> [Problem to solve] Look in the data below for the line that contains "RbMn6O12 & P-1 & DFT (r2SCAN) & -2.08 \\". Copy that line and the remaining lines exactly.

[Stored data]
Computed values

compound & space group & method & overall share of the valence edge's spins on one axis in HSE06 [%] & valley splitting of the valence edge in HSE06 [meV] \\
\hline
Na$_2$PtSe$_2$ & Cmc2$_1$ & HSE06 with spin-orbit coupling & 60 & 0.000 \\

Simulation summary

We ran r2SCAN on Rb$_2$SiH$_6$ (Fm$\bar{3}$m, No. 225) and found that its compression modulus is 19 GPa. We ran SevenNet-0 (machine-learned potential) on Ag$_2$CuAsO$_4$ (P1, No. 1) and found that its formation energy per atom is -0.7 eV/atom.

DFT results

Q: What does DFT (PBE) give for Si7C4Ge3 [Cm] ([001] axis strained uniaxially by +3%)?
A: The DOS within ~0.4 eV of E_F is 0.140 states/eV per atom, the strain-induced change in total energy is 5.823 meV atom⁻¹ and the longitudinal stress in uniaxial tension (+) or compression (−) is 4.864 GPa.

First-principles data

ordered BeSe<sub>0.5</sub>S<sub>0.5</sub> (Pna2<sub>1</sub>), substitutional P impurity at the S site by the study of a defect (r2SCAN, against HSE06's band edges, with one trapped carrier's self-interaction removed) => E<sub>f</sub>(defect) at E<sub>F</sub> = (E<sub>V</sub> + E<sub>C</sub>)/2 for the most favorable chemical potentials 0.29 eV
CsSrDySe<sub>3</sub> (P2<sub>1</sub>/c), substitutional As impurity at the Se site by the study of a defect (r2SCAN, against HSE06's band edges, with one trapped carrier's self-interaction removed) => E<sub>f</sub>(defect) at E<sub>F</sub> = (E<sub>V</sub> + E<sub>C</sub>)/2 for the most favorable chemical potentials 0.67 eV
CsCuMgTe<sub>2</sub> (I-4m2), substitutional Li impurity at the Mg site by the study of a defect (r2SCAN+rVV10, against HSE06's band edges) => E<sub>f</sub>(defect) at E<sub>F</sub> = (E<sub>V</sub> + E<sub>C</sub>)/2 for the most favorable chemical potentials -0.37 eV
SiI<sub>3</sub> (Pnma), H at an interstitial site by the study of a defect (r2SCAN+rVV10, against HSE06's band edges) => E<sub>f</sub>(defect) at E<sub>F</sub> = (E<sub>V</sub> + E<sub>C</sub>)/2 for the most favorable chemical potentials 2.10 eV
TaS<sub>2</sub>I<sub>2</sub> (C2/m), H at an interstitial site by the study of a defect (r2SCAN+rVV10, against HSE06's band edges) => E<sub>f</sub>(defect) at E<sub>F</sub> = (E<sub>V</sub> + E<sub>C</sub>)/2 for the most favorable chemical potentials 1.33 eV
Ba3GeO (Pnma), interstitial H by the study of a defect (r2SCAN+rVV10, against HSE06's band edges) => E<sub>f</sub>(defect) at E<sub>F</sub> = (E<sub>V</sub> + E<sub>C</sub>)/2 for the most favorable chemical potentials 0.62 eV
Ba<sub>3</sub>Sr<sub>9</sub>Bi<sub>4</sub>Br<sub>12</sub> (Pmmm), H at an interstitial site by the study of a defect (r2SCAN, against HSE06's band edges, with one trapped carrier's self-interaction removed) => E<sub>f</sub>(defect) at E<sub>F</sub> = (E<sub>V</sub> + E<sub>C</sub>)/2 for the most favorable chemical potentials 1.05 eV
BAs (R-3m), H at an interstitial site by the study of a defect (r2SCAN+rVV10, against HSE06's band edges) => E<sub>f</sub>(defect) at E<sub>F</sub> = (E<sub>V</sub> + E<sub>C</sub>)/2 for the most favorable chemical potentials 2.25 eV
Li<sub>5</sub>In<sub>2</sub>SbTe<sub>2</sub>Se<sub>2</sub>S<sub>4</sub> (P2), Te vacancy by the study of a defect (r2SCAN+rVV10, against HSE06's band edges) => E<sub>f</sub>(defect) at E<sub>F</sub> = (E<sub>V</sub> + E<sub>C</sub>)/2 for the most favorable chemical potentials 1.81 eV
MgAl2O4 spinel (Fd-3m), interstitial Ag by the study of a defect (r2SCAN, against HSE06's band edges) => E<sub>f</sub>(defect) at E<sub>F</sub> = (E<sub>V</sub> + E<sub>C</sub>)/2 for the most favorable chemical potentials 6.68 eV, interstitial incorporation energy of silver from its elemental phase, with the Fermi level at the centre of the band gap 6.68 eV
SrTm2O4 (Cmcm), interstitial H by the study of a defect (r2SCAN, against HSE06's band edges) => E<sub>f</sub>(defect) at E<sub>F</sub> = (E<sub>V</sub> + E<sub>C</sub>)/2 for the most favorable chemical potentials 0.23 eV
Ag<sub>3</sub>In<sub>2</sub>(PO<sub>4</sub>)<sub>3</sub> (C2/c), substitutional Si impurity at the P site by the study of a defect (r2SCAN+rVV10, against HSE06's band edges, with one trapped carrier's self-interaction removed) => E<sub>f</sub>(defect) at E<sub>F</sub> = (E<sub>V</sub> + E<sub>C</sub>)/2 for the most favorable chemical potentials 1.07 eV
ordered Cd<sub>0.8</sub>Zn<sub>0.2</sub>O (Cmc2<sub>1</sub>), substitutional F impurity at the O site by the study of a defect (r2SCAN+rVV10, against HSE06's band edges) => E<sub>f</sub>(defect) at E<sub>F</sub> = (E<sub>V</sub> + E<sub>C</sub>)/2 for the most favorable chemical potentials -1.75 eV
Rb<sub>2</sub>Cu<sub>2</sub>HfSe<sub>4</sub> (P4<sub>2</sub>/mcm), H at an interstitial site by the study of a defect (r2SCAN, against HSE06's band edges, with one trapped carrier's self-interaction removed) => E<sub>f</sub>(defect) at E<sub>F</sub> = (E<sub>V</sub> + E<sub>C</sub>)/2 for the most favorable chemical potentials 1.92 eV
Sr4Sb2O (I-42d), interstitial H by the study of a defect (r2SCAN, against HSE06's band edges) => E<sub>f</sub>(defect) at E<sub>F</sub> = (E<sub>V</sub> + E<sub>C</sub>)/2 for the most favorable chemical potentials 1.19 eV
BSe (P-3m1), interstitial H by the study of a defect (r2SCAN+rVV10, against HSE06's band edges) => E<sub>f</sub>(defect) at E<sub>F</sub> = (E<sub>V</sub> + E<sub>C</sub>)/2 for the most favorable chemical potentials 2.75 eV
chalcopyrite CuBSe<sub>2</sub>, H at an interstitial site by the study of a defect (r2SCAN, against HSE06's band edges) => E<sub>f</sub>(defect) at E<sub>F</sub> = (E<sub>V</sub> + E<sub>C</sub>)/2 for the most favorable chemical potentials 1.40 eV
BeSiN2 (P41212), interstitial F by the study of a defect (r2SCAN, against HSE06's band edges) => E<sub>f</sub>(defect) at E<sub>F</sub> = (E<sub>V</sub> + E<sub>C</sub>)/2 for the most favorable chemical potentials 4.03 eV, interstitial incorporation energy of fluorine from its elemental phase, with the Fermi level at the centre of the band gap -0.32 eV
MgGa<sub>2</sub>SiN<sub>4</sub> (Pmn2<sub>1</sub>), substitutional B impurity at the Si site by the study of a defect (r2SCAN, against HSE06's band edges, with one trapped carrier's self-interaction removed) => E<sub>f</sub>(defect) at E<sub>F</sub> = (E<sub>V</sub> + E<sub>C</sub>)/2 for the most favorable chemical potentials 1.87 eV
Th<sub>2</sub>O<sub>2</sub>TeS (P4/nmm), H at an interstitial site by the study of a defect (r2SCAN+rVV10, against HSE06's band edges) => E<sub>f</sub>(defect) at E<sub>F</sub> = (E<sub>V</sub> + E<sub>C</sub>)/2 for the most favorable chemical potentials 1.43 eV
ZrTa<sub>2</sub>O<sub>7</sub> (Cm), H at an interstitial site by the study of a defect (r2SCAN, against HSE06's band edges) => E<sub>f</sub>(defect) at E<sub>F</sub> = (E<sub>V</sub> + E<sub>C</sub>)/2 for the most favorable chemical potentials 0.09 eV
SrPbAlTaO<sub>6</sub> (F-43m), substitutional N impurity at the O site by the study of a defect (r2SCAN, against HSE06's band edges) => E<sub>f</sub>(defect) at E<sub>F</sub> = (E<sub>V</sub> + E<sub>C</sub>)/2 for the most favorable chemical potentials 2.69 eV
BaO (P6<sub>3</sub>/mmc), substitutional Cs impurity at the Ba site by the study of a defect (r2SCAN, against HSE06's band edges, with one trapped carrier's self-interaction removed) => E<sub>f</sub>(defect) at E<sub>F</sub> = (E<sub>V</sub> + E<sub>C</sub>)/2 for the most favorable chemical potentials -0.27 eV
sulvanite Cu<sub>3</sub>TaS<sub>4</sub>, substitutional Ni impurity at the Cu site by the study of a defect (r2SCAN, against HSE06's band edges) => E<sub>f</sub>(defect) at E<sub>F</sub> = (E<sub>V</sub> + E<sub>C</sub>)/2 for the most favorable chemical potentials 0.43 eV
ordered BeTe<sub>0.5</sub>Se<sub>0.5</sub> (I-42d), substitutional As impurity at the Se site by the study of a defect (r2SCAN, against HSE06's band edges) => E<sub>f</sub>(defect) at E<sub>F</sub> = (E<sub>V</sub> + E<sub>C</sub>)/2 for the most favorable chemical potentials 0.09 eV
TiGe<sub>3</sub>O<sub>8</sub> (P2<sub>1</sub>/c), Cu at an interstitial site by the study of a defect (r2SCAN, against HSE06's band edges, with one trapped carrier's self-interaction removed) => E<sub>f</sub>(defect) at E<sub>F</sub> = (E<sub>V</sub> + E<sub>C</sub>)/2 for the most favorable chemical potentials 2.19 eV, interstitial incorporation energy of copper from its elemental phase, with the Fermi level at the centre of the band gap 2.19 eV
ordered CdTe<sub>0.25</sub>Se<sub>0.75</sub> (Pmm2), substitutional Na impurity at the Cd site by the study of a defect (r2SCAN+rVV10, against HSE06's band edges, with one trapped carrier's self-interaction removed) => E<sub>f</sub>(defect) at E<sub>F</sub> = (E<sub>V</sub> + E<sub>C</sub>)/2 for the most favorable chemical potentials 0.82 eV
MgSb<sub>2</sub>S<sub>4</sub> (Pnma), substitutional Sn impurity at the Sb site by the study of a defect (r2SCAN, against HSE06's band edges) => E<sub>f</sub>(defect) at E<sub>F</sub> = (E<sub>V</sub> + E<sub>C</sub>)/2 for the most favorable chemical potentials 0.42 eV, acceptor-related emission peak energy 0.82 eV
double perovskite Ba<sub>2</sub>InTaO<sub>6</sub>, substitutional K impurity at the Ba site by the study of a defect (r2SCAN, against HSE06's band edges, with one trapped carrier's self-interaction removed) => E<sub>f</sub>(defect) at E<sub>F</sub> = (E<sub>V</sub> + E<sub>C</sub>)/2 for the most favorable chemical potentials -0.88 eV
AlNbO<sub>3</sub> (P-6m2), H at an interstitial site by the study of a defect (r2SCAN, against HSE06's band edges) => E<sub>f</sub>(defect) at E<sub>F</sub> = (E<sub>V</sub> + E<sub>C</sub>)/2 for the most favorable chemical potentials 2.32 eV
Cu2MgGeO4 (P2/c), interstitial H by the study of a defect (r2SCAN, against HSE06's band edges) => E<sub>f</sub>(defect) at E<sub>F</sub> = (E<sub>V</sub> + E<sub>C</sub>)/2 for the most favorable chemical potentials 1.65 eV
H-type La2Si2O7 (P-1), F on O's site by the study of a defect (r2SCAN, against HSE06's band edges) => E<sub>f</sub>(defect) at E<sub>F</sub> = (E<sub>V</sub> + E<sub>C</sub>)/2 for the most favorable chemical potentials -0.17 eV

| Crystal | Symmetry | Case | Functional | Remark | Surface energy [J/m²] |
|---|---|---|---|---|---|
| Ti2RhNiSb2 | #160 | (11-20) face, 6.3 Å thick film | PET-OMat-S (machine-learned potential) | - | 1.34 |
| Ir6CoGa5 | #71 | (001) face, 12.7 Å thick film | DFT (r2SCAN) | doubtful: it includes the strain energy of another functional's geometry | 1.54 |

Calculated properties

Task: estimate the r2SCAN result for KAc4AsTe4 (R-3m) (metal: K).
Answer: reduction limit against K 0.07 V, capacity for K of the first step of reduction 52 mAh/g, oxidation limit against K 1.12 V and capacity for K of the first step of oxidation 17 mAh/g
PbAgICl₂ [P2₁/m]; r2SCAN+rVV10; minimum Ag–Cl interatomic distance 2.58 Å; minimum Pb–Cl interatomic distance 2.74 Å; minimum Ag–I interatomic distance 2.83 Å
Nb5W4Rh [P4/mmm]; r²SCAN; minimum Nb–W interatomic distance 2.76 Å; minimum Nb–Rh interatomic distance 2.79 Å
CrP₄O₁₂ [C2/c]; r2SCAN+U; minimum P–O interatomic distance 1.46 Å; minimum Cr–O interatomic distance 1.89 Å
Mg3Ni20B6 [Fm-3m]; r²SCAN; minimum Ni–B interatomic distance 2.07 Å; minimum Mg–Ni interatomic distance 2.45 Å
NbY₃N₄ [Cmmm]; r²SCAN; minimum Nb–N interatomic distance 2.24 Å; minimum Y–N interatomic distance 2.37 Å
C₆H₁₈CaN₂O₇ [C2/c]; r2SCAN+rVV10; minimum O–H interatomic distance 0.98 Å; minimum N–H interatomic distance 1.02 Å; minimum C–H interatomic distance 1.09 Å; minimum C–O interatomic distance 1.25 Å; minimum Ca–O interatomic distance 2.33 Å
lithium thioantimonate(III) [Pna2₁]; r²SCAN; minimum Li–S interatomic distance 2.43 Å; minimum Sb–S interatomic distance 2.44 Å
In₂Pd₃Sb₂ [P2₁/c]; r²SCAN; minimum Pd–Sb interatomic distance 2.61 Å; minimum Pd–In interatomic distance 2.70 Å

First-principles data

compound	space group	theory	formation energy from the elements [eV/atom]	experiment
wadeite-type K2Si4O9	-	vdW-DF3-opt2	-2.79	K2Si4O9 (phase not stated): formation enthalpy = -2.982 eV/atom (298 K)
InI	Cmcm	rVV10	-0.53	formation enthalpy = -116.3 kJ/mol, or -0.6027 eV/atom (298 K)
compound & symmetry & functional & formation energy per atom [eV/atom] \\
\hline
NaAu3O4 & Pm-3n & DFT (r2SCAN) & -0.48 \\
RbMn6O12 & P-1 & DFT (r2SCAN) & -2.08 \\
Cu2Ga2SeS3 & C2 & hybrid DFT (HSE06) & -0.70 \\
RuB2 & Pmmn & DFT (r2SCAN) & -0.31 \\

> [Result of the exercise]
RbMn6O12 & P-1 & DFT (r2SCAN) & -2.08 \\
Cu2Ga2SeS3 & C2 & hybrid DFT (HSE06) & -0.70 \\
RuB2 & Pmmn & DFT (r2SCAN) & -0.31 \\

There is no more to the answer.